* EXERCISE DETAILS *
Starting with the line that contains "## Sr2Ga6O11 [Pnnm], neutral" and stopping after the line that contains "E_f: 1.26 eV", return each line below exactly as written, with no others.

(Stored entries)
◆ ◆ ◆ ◆ ◆

## monoclinic Li2VO3(OH) [P21, No. 4], neutral H vacancy, H-rich
ML-r2SCAN results
E_f: 3.26 eV

## rhombohedral hafnium sulfide Hf2S3 [R-3m, No. 166], neutral S vacancy, S-rich
ML-r2SCAN results
E_f: 4.11 eV

## cubic SrGe7O12 [Im-3, No. 204], neutral Ge vacancy, Ge-rich
ML-r²SCAN+U results
E_f: 3.10 eV

## orthorhombic ZnInAsSe [I212121, No. 24], neutral Zn vacancy, Zn-rich
ML-r2SCAN results
E_f: 2.58 eV

## orthorhombic LiMnGeO4 [Imma, No. 74], neutral O vacancy, O-rich
ML-r²SCAN+U results
E_f: 4.00 eV

## cubic intermetallic LaIrIn2 [Fm-3m, No. 225], neutral La vacancy, La-rich
ML-r2SCAN results
E_f: 1.53 eV

## monoclinic Ga2C7O6 [C2/m, No. 12], neutral C vacancy, C-rich
ML-r2SCAN results
E_f: 0.33 eV

## CaPdS3 [Pnma], neutral S vacancy, S-rich
ML-r2SCAN results
E_f: 0.87 eV

## monoclinic ordered Ti0.5Zr0.5O2 [P21, No. 4], neutral O vacancy, O-rich
ML-r2SCAN results
E_f: 5.54 eV

## tetragonal KSiSe2 [P4/nmm, No. 129], neutral Si vacancy, Si-rich
ML-r²SCAN+rVV10 results
E_f: 1.28 eV

## tetragonal Sr4LaAsSe4 [P42/m, No. 84], neutral Se vacancy, Se-rich
ML-r²SCAN+rVV10 results
E_f: 5.00 eV

## orthorhombic BaGeO3 (barium metagermanate) [Pnma, No. 62], neutral O vacancy, O-rich
ML-r2SCAN results
E_f: 3.57 eV

## YTiO [P4/nmm], neutral O vacancy, O-rich
ML-r2SCAN results
E_f: 6.55 eV

## orthorhombic cerium platinum zirconium oxide Ce3PtZrO9 [Fmmm, No. 69], neutral O vacancy, O-rich
ML-r2SCAN results
E_f: 2.96 eV

## orthorhombic intermetallic Sr2Pa3 [Cmce, No. 64], neutral Sr vacancy, Sr-rich
ML-r2SCAN results
E_f: 1.55 eV

## WC [P-6m2], neutral C vacancy, C-rich
ML-r2SCAN results
E_f: 2.88 eV

## rhombohedral Fe2(SeO4)3 (ferric selenate) [R-3, No. 148], neutral O vacancy, O-rich
ML-r²SCAN+rVV10 results
E_f: 1.54 eV

## Sr2Ga6O11 [Pnnm], neutral Sr vacancy, Sr-rich
ML-r2SCAN results
E_f: 10.12 eV

## Sr3Ga2S6 [C2/c], neutral S vacancy, S-rich
ML-r2SCAN results
E_f: 2.63 eV

## cubic aluminum rhodium germanide Al4Rh7Ge6 [Im-3m, No. 229], neutral Ge vacancy, Ge-rich
ML-r2SCAN results
E_f: 1.26 eV

## Ba13Zr16O48 [Fm-3m], neutral O vacancy, O-rich
ML-r2SCAN results
E_f: 0.08 eV

## CaGaBi2 [P4/mmm], neutral Ga vacancy, Ga-rich
ML-r²SCAN+rVV10 results
E_f: -0.14 eV

## monoclinic SrGe2S3 [C2/m, No. 12], neutral S vacancy, S-rich
ML-r²SCAN+rVV10 results
E_f: 2.49 eV

## monoclinic cobalt copper silicide CoCu3Si4 [P21/m, No. 11], neutral Cu vacancy, Cu-rich
ML-r2SCAN results
E_f: 0.83 eV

crystal & space group & functional & result \\
\hline
Ga5Al5Rb4Cs6Se12S8 & C2/c & ML-HSEsol & static dielectric constant κ 8 \\
HgCa2Cl6 & P2_1/c & ML-r2SCAN+rVV10 & bulk modulus K 27 GPa \\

Neural-network predictions for known or invented materials (not simulated directly).

Q: What does ML-r2SCAN+rVV10 give for amorphous B55Si30Fe15 oxide (remark: a learned potential made the glass)?
A: The volumetric mass density is 2.34 g cm⁻³.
# Output of a DFT surrogate for materials that may not exist

Calculations on cubic plutonium vanadium chromium nitride (Pu4VCr3N8) [No. 229] with ML-r²SCAN yield a magnetic energy difference ΔE = E_other − E_FM (lowest-energy other order) of -81 meV per magnetic atom. Calculations on Al2CoCuMo2Ru2Pt4 [P4/nmm] with ML-r²SCAN yield a magnetic energy difference ΔE = E_other − E_FM (lowest-energy other order) of -17 meV per magnetic atom. Calculations on Fe4Pd13Sn3 [Pmm2] with ML-r²SCAN yield a magnetic energy difference ΔE = E_other − E_FM (lowest-energy other order) of 0 meV per magnetic atom. With ML-r2SCAN+U, we obtain for Co2FeCu3O6 [C2/m] a magnetic energy difference ΔE = E_other − E_FM (lowest-energy other order) of -9 meV per magnetic atom. With ML-r²SCAN, we obtain for trigonal nickel oxide (Ni11O10) [No. 164] a magnetic energy difference ΔE = E_other − E_FM (lowest-energy other order) of -142 meV per magnetic atom. With ML-r²SCAN, we obtain for MnNi3Ga4 [I4/mmm] a magnetic energy difference ΔE = E_other − E_FM (lowest-energy other order) of -6 meV per magnetic atom. Calculations on hexagonal Y-Mn-Ba compound YMnBa4 [No. 186] with ML-r²SCAN yield a magnetic energy difference ΔE = E_other − E_FM (lowest-energy other order) of -23 meV per magnetic atom. With ML-r²SCAN, we obtain for orthorhombic calcium magnesium cobalt fluoride (CaMg7Co8F32) [No. 36] a magnetic energy difference ΔE = E_other − E_FM (lowest-energy other order) of -4 meV per magnetic atom. Calculations on Ta5VC3 [P31m] with ML-r²SCAN yield a magnetic energy difference ΔE = E_other − E_FM (lowest-energy other order) of -5 meV per magnetic atom. With ML-r²SCAN, we obtain for Y4Co3CuSi4 [C2/m] a magnetic energy difference ΔE = E_other − E_FM (lowest-energy other order) of -10 meV per magnetic atom. With ML-r²SCAN, we obtain for rhombohedral mercury vanadium oxide (Hg6VO12) [No. 148] a magnetic energy difference ΔE = E_other − E_FM (lowest-energy other order) of 0 meV per magnetic atom. With ML-r²SCAN, we obtain for MnCo2Al8 [Cmmm] a magnetic energy difference ΔE = E_other − E_FM (lowest-energy other order) of -12 meV per magnetic atom.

PbCaMnTiO6 (space group P21) was studied in ML-r2SCAN+U, where its ρ_calc equals 6.36 g cm⁻³.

A fitted model's guesses for real and hypothetical materials.

SiGe₃As₄Pd₃Rh (P3̄m1) was studied in ML-r2SCAN, where its lowest plasmon equals 18.2 eV.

Output of a DFT surrogate (not simulated directly):

Fe4Ir (#87), (101) slab
functional: ML-r2SCAN
vacuum work function: 4.12 eV

ErV3O9 (#11)
functional: ML-HSE06
ε_inf: 3.95

ML HfSe2 contacted by NiSi2(111)
functional: ML-r2SCAN+rVV10 with HSE06 band edges
remark: this method failed a lab check
n-type SBH: 0.28 eV

I4/mcm Hf2Ge(101) on P63mc ZnO(10-10)
functional: ML-r2SCAN+rVV10
remark: this method failed a lab check
work per unit area to separate the interface into two free surfaces: 2.62 J/m²

film of Pt2Te3(0001) (R-3m) on HfMo2(111) (Fd-3m)
functional: ML-r2SCAN+rVV10
remark: this method failed a lab check
work per unit area to separate the interface into two free surfaces: 2.51 J/m²

Fe3Cu/ZrO2 stack
functional: ML-r2SCAN
remark: a learned potential made the glass
work of separation W_sep without relaxation: 1.71 J/m²

melt-quenched amorphous 78.5HfO2-10.5Y2O3-11ZrO2 (mol%)
functional: ML-r2SCAN with HSE06's shift
remark: a learned potential made the glass; this method failed a lab check
predicted Tauc-plot optical bandgap: 5.40 eV

Bi0.5La0.5InO3/CaHfO3 grown on LaLuO3(001)
functional: an ML model of a dielectric-dependent hybrid + spin-orbit coupling
remark: this method failed a lab check
hole barrier from La0.5Bi0.5InO3 into CaHfO3: 0.91 eV

Na3BiO4 (P2/c)
functional: ML-r2SCAN
B0: 69 GPa

CuAg2Pd6Pt4Au (#65), (110) slab
functional: ML-r2SCAN
surface energy per unit area: 1.61 J/m²

V2InC (R-3m)
functional: ML-r2SCAN
intrinsic resistivity at 300 K: 32.5 μΩ-cm

melt-quenched amorphous 40.8Ga2O3-52.1ZrO2-7GeO2 (mol%)
functional: ML-r2SCAN with HSE06's shift
remark: a learned potential made the glass; this method failed a lab check
predicted Tauc-plot optical bandgap: 4.70 eV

Estimates, from a fitted model

For each compound: ML-estimated hardness [GPa]; ML-estimated thermal conductivity [W/(m K)]; ML-estimated melting point [K]
SnC₅ | 33.6 114 1564
HfAu2 | 2.21 10.9 2014
Ti₀.₅₆Mo₀.₄₄C | 30.0 32.0 2920
Pd₃S₄ | 2.91 8.1 1103
Pt₀.₉₇Pd₀.₀₃ | 0.65 66 1981
Ti₀.₉Mo₀.₁C | 31.2 29.2 3058
AgCeEuS₃ | 1.93 1.12 1610
strontium tetrasulfide | 1.53 1.22 848
Co₃GdC | 6.4 8.9 1637
CrHf₂C | 9.0 15.2 2295
NiV₇ | 5.3 18.9 1665
BiIr3Tb | 4.90 7.9 1954
TiGe1.9Al0.1 | 6.1 17.5 1435
Yb₂O₅ | 7.8 3.18 1756
Sr₂C | 1.93 3.31 1371
NbTb₂LaO₇ | 7.9 0.90 2272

◆ ◆ ◆ ◆ ◆

* OUTPUT FOR THIS TASK *
## Sr2Ga6O11 [Pnnm], neutral Sr vacancy, Sr-rich
ML-r2SCAN results
E_f: 10.12 eV

## Sr3Ga2S6 [C2/c], neutral S vacancy, S-rich
ML-r2SCAN results
E_f: 2.63 eV

## cubic aluminum rhodium germanide Al4Rh7Ge6 [Im-3m, No. 229], neutral Ge vacancy, Ge-rich
ML-r2SCAN results
E_f: 1.26 eV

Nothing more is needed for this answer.